§ **What this task involves**: Starting at the line that contains "Sc2Pd5Ag (space group" and ending at the line that contains "orthorhombic SrCaCuGa (space", the lines below are to be given again exactly, with nothing added.

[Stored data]

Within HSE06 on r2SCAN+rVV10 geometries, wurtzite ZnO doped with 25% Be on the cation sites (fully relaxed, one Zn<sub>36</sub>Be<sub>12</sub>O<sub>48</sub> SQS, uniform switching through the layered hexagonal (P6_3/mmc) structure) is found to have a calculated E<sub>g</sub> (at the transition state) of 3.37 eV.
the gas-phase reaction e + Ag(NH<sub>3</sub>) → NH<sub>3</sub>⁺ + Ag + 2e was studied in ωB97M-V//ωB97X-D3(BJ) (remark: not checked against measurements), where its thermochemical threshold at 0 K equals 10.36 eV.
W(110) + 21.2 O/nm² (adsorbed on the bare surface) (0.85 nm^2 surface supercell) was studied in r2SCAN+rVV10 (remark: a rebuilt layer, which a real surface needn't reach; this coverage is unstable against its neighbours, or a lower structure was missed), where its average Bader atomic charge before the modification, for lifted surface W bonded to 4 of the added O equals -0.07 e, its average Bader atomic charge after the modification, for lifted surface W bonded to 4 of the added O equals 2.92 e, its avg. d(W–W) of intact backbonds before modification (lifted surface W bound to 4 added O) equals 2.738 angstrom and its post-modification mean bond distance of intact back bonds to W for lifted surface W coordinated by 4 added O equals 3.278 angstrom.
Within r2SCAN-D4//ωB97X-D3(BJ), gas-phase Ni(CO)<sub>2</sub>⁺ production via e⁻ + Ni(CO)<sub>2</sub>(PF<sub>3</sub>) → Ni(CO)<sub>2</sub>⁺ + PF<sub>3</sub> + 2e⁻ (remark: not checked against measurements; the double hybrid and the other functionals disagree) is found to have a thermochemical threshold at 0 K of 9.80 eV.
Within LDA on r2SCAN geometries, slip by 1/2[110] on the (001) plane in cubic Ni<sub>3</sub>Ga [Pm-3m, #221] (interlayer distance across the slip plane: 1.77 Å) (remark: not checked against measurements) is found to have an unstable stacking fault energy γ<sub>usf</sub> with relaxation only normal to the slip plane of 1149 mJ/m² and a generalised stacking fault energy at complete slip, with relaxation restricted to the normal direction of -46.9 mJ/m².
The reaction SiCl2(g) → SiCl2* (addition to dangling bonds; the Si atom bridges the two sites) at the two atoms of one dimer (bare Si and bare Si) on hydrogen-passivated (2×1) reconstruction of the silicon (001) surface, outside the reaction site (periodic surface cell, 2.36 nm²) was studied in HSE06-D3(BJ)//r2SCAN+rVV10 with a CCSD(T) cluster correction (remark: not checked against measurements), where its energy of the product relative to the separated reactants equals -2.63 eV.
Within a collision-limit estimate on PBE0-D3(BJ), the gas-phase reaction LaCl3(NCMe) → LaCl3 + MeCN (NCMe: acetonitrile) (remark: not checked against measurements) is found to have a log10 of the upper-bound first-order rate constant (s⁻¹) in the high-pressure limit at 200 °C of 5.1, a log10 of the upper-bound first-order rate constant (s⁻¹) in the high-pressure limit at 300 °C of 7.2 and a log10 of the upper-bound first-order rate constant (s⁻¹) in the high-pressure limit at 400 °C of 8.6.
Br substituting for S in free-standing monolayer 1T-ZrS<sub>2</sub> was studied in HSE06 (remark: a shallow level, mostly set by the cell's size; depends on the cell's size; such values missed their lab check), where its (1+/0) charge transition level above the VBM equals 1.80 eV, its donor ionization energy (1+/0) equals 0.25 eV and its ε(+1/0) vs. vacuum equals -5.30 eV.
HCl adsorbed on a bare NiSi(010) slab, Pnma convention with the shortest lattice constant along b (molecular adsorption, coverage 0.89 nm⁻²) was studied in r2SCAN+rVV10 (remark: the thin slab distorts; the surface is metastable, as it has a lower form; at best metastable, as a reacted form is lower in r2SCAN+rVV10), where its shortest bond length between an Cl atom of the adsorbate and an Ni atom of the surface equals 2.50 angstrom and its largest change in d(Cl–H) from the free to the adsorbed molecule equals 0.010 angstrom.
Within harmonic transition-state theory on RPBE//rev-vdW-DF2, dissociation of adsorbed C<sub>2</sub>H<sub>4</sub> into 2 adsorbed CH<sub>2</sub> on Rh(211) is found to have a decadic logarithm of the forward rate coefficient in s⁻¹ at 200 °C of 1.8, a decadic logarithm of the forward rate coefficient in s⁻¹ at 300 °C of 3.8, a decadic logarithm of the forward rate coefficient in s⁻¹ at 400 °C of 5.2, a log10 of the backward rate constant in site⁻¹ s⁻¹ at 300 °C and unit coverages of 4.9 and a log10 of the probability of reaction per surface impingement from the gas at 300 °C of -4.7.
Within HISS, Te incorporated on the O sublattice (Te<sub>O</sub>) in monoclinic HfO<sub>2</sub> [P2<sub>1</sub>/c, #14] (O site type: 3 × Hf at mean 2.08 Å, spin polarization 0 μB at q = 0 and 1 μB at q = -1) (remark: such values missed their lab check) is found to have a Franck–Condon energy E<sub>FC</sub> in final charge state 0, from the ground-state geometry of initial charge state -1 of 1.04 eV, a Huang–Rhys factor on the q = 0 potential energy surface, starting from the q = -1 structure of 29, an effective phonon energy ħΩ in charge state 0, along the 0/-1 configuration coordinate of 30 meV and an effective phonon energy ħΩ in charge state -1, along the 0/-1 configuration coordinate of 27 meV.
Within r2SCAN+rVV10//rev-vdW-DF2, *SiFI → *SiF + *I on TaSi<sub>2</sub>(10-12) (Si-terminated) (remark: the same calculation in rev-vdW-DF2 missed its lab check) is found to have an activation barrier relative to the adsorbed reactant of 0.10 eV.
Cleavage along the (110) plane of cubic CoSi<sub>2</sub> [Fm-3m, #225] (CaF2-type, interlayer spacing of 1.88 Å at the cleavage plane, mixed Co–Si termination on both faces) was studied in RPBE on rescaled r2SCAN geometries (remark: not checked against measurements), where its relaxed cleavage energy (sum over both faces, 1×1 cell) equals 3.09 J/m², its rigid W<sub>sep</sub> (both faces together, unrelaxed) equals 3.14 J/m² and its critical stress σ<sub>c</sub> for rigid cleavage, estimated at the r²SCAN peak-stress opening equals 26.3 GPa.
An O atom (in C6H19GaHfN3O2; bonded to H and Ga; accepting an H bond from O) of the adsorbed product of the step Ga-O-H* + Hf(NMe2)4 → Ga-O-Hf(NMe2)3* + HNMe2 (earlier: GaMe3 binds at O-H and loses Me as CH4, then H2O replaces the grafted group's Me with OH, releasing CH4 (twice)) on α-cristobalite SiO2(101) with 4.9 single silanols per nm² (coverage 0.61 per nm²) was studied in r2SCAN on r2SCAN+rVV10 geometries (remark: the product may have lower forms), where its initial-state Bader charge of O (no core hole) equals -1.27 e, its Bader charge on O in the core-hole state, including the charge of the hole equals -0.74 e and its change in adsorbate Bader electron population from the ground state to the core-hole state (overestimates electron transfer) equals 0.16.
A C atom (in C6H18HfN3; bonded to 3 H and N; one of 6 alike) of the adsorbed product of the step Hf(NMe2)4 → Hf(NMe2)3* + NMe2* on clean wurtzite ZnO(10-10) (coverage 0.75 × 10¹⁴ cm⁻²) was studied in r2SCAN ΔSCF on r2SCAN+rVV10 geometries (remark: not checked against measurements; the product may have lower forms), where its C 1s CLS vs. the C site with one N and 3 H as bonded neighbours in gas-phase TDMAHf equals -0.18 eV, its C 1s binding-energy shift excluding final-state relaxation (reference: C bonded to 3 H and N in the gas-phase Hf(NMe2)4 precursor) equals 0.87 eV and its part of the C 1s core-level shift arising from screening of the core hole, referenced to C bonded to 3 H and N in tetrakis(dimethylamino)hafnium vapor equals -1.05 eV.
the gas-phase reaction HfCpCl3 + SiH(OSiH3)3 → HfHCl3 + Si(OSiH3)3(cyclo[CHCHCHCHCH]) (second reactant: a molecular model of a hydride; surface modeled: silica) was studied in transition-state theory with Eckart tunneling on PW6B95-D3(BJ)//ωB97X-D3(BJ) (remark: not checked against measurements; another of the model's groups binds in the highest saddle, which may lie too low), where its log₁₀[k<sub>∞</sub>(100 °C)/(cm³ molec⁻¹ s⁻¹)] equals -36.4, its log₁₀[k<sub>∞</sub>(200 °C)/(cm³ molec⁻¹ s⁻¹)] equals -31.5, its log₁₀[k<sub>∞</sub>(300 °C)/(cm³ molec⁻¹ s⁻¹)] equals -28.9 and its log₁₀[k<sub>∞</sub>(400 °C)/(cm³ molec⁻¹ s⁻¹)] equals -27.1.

...

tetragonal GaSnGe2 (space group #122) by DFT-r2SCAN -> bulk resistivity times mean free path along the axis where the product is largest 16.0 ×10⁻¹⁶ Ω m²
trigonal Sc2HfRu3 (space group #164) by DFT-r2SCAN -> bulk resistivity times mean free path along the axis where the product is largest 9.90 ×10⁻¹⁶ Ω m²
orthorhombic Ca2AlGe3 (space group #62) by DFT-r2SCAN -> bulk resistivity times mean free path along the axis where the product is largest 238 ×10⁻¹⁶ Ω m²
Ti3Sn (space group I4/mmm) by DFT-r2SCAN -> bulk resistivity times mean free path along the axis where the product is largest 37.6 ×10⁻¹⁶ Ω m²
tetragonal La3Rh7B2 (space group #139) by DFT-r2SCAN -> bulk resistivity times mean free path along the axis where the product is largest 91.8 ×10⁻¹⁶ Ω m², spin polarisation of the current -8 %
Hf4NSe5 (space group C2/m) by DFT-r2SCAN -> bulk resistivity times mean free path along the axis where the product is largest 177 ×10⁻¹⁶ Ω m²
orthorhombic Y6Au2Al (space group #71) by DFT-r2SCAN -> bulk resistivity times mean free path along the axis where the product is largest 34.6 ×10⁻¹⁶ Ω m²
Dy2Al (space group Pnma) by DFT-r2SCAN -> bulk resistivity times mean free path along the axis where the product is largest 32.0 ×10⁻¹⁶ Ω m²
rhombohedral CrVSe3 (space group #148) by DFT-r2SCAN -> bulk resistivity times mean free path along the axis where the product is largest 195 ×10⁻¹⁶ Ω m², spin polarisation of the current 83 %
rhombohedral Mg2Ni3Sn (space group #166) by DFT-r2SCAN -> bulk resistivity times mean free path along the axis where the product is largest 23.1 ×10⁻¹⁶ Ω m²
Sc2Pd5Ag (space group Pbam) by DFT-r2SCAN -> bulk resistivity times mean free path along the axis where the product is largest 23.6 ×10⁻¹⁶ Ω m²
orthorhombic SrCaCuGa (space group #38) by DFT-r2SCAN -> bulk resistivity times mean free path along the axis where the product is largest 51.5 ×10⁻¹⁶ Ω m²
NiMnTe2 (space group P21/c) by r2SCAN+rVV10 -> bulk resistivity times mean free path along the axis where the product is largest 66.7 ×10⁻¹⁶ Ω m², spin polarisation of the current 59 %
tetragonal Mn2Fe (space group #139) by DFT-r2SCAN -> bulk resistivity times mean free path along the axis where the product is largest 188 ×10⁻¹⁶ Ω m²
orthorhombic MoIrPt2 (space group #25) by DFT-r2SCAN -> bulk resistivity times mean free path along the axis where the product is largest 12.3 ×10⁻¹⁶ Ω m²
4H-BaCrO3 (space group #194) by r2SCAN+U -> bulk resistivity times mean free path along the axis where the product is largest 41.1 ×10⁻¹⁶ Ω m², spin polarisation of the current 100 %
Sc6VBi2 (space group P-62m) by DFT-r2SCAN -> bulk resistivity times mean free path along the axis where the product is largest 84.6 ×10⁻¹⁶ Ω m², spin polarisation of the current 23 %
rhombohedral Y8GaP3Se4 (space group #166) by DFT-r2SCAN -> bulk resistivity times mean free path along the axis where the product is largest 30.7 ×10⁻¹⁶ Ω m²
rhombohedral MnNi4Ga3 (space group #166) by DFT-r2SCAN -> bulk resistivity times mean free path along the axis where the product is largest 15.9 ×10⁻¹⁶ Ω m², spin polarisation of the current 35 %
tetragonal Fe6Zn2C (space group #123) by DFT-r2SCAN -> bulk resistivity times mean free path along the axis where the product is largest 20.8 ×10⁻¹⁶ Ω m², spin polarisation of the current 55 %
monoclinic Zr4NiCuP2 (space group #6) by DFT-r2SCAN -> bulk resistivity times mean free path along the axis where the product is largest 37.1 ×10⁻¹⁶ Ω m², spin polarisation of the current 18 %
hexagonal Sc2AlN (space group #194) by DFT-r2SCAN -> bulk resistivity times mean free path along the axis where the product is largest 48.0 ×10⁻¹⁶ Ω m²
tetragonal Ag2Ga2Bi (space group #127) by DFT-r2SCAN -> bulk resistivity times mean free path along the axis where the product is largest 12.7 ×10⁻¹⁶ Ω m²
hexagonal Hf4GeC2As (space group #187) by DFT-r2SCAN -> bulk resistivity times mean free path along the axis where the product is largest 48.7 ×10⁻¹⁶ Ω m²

§ **Solution to the problem**:
Sc2Pd5Ag (space group Pbam) by DFT-r2SCAN -> bulk resistivity times mean free path along the axis where the product is largest 23.6 ×10⁻¹⁶ Ω m²
orthorhombic SrCaCuGa (space group #38) by DFT-r2SCAN -> bulk resistivity times mean free path along the axis where the product is largest 51.5 ×10⁻¹⁶ Ω m²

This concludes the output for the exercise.